ASSIGNMENT
Repeat, line for line, the entries below from the first line to the line containing "computed E_gap 0.00", counting both ends.
--------------------------------
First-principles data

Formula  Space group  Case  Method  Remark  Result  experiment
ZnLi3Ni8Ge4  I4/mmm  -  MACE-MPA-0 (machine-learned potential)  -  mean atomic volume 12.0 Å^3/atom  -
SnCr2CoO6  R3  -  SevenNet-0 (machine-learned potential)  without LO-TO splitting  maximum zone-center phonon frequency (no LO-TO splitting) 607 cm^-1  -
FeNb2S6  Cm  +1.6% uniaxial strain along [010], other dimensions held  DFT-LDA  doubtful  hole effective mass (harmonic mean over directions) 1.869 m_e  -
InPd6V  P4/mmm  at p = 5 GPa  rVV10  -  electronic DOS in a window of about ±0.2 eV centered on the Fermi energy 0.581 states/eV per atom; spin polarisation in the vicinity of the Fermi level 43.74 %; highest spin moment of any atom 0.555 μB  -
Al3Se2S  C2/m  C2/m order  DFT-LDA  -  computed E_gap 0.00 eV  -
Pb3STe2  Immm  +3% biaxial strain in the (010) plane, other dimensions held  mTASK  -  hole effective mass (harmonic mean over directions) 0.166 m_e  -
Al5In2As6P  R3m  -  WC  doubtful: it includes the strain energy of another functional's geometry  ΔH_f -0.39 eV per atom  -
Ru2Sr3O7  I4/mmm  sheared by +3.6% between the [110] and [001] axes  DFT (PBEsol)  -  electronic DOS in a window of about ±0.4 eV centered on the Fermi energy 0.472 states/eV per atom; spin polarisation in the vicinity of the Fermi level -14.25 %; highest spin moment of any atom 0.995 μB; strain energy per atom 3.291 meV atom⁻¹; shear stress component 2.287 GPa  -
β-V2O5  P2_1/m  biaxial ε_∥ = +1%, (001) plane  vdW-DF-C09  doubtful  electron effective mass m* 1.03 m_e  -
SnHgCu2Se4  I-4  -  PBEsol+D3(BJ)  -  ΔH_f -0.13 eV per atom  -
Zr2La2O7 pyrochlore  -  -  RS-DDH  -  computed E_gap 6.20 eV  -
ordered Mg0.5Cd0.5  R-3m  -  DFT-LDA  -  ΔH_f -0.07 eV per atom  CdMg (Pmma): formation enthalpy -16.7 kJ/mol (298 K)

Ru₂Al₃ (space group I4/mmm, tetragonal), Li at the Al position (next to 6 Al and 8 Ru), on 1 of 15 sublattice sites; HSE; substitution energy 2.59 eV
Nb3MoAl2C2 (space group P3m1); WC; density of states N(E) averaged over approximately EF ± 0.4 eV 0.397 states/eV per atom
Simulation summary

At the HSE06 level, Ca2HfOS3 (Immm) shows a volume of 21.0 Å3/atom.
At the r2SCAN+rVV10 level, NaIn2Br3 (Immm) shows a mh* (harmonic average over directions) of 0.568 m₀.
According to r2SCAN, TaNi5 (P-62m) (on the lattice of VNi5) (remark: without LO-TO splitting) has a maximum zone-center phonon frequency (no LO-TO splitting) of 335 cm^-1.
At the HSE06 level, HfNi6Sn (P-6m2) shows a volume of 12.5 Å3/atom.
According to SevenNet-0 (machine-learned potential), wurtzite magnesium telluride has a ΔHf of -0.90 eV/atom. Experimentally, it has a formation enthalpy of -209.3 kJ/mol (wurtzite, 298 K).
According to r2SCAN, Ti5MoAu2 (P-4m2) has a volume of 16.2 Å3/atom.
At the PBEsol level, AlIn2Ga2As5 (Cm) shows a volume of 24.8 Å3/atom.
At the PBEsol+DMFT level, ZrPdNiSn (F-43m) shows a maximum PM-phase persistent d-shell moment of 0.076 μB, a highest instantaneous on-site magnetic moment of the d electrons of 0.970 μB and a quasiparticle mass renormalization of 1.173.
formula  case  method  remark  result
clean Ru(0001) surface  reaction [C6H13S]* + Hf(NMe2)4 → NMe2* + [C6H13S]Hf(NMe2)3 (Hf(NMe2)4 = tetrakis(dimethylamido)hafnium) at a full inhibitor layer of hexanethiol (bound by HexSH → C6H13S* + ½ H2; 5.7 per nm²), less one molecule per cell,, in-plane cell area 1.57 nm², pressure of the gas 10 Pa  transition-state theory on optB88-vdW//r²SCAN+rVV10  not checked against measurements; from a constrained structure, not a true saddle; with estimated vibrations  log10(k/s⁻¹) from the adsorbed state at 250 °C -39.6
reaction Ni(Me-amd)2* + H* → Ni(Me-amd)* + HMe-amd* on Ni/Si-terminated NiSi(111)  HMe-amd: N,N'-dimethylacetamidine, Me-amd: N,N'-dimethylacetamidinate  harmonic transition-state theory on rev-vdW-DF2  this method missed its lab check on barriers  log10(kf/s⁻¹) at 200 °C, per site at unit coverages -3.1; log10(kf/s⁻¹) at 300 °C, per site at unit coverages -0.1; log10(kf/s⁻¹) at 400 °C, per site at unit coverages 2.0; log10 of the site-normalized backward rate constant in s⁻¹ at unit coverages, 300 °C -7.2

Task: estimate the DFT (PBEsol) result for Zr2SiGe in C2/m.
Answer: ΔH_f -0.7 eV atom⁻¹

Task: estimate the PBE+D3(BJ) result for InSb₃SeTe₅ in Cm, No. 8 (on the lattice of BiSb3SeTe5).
--------------------------------
OUTPUT OF THE TASK
First-principles data

Formula  Space group  Case  Method  Remark  Result  experiment
ZnLi3Ni8Ge4  I4/mmm  -  MACE-MPA-0 (machine-learned potential)  -  mean atomic volume 12.0 Å^3/atom  -
SnCr2CoO6  R3  -  SevenNet-0 (machine-learned potential)  without LO-TO splitting  maximum zone-center phonon frequency (no LO-TO splitting) 607 cm^-1  -
FeNb2S6  Cm  +1.6% uniaxial strain along [010], other dimensions held  DFT-LDA  doubtful  hole effective mass (harmonic mean over directions) 1.869 m_e  -
InPd6V  P4/mmm  at p = 5 GPa  rVV10  -  electronic DOS in a window of about ±0.2 eV centered on the Fermi energy 0.581 states/eV per atom; spin polarisation in the vicinity of the Fermi level 43.74 %; highest spin moment of any atom 0.555 μB  -
Al3Se2S  C2/m  C2/m order  DFT-LDA  -  computed E_gap 0.00 eV  -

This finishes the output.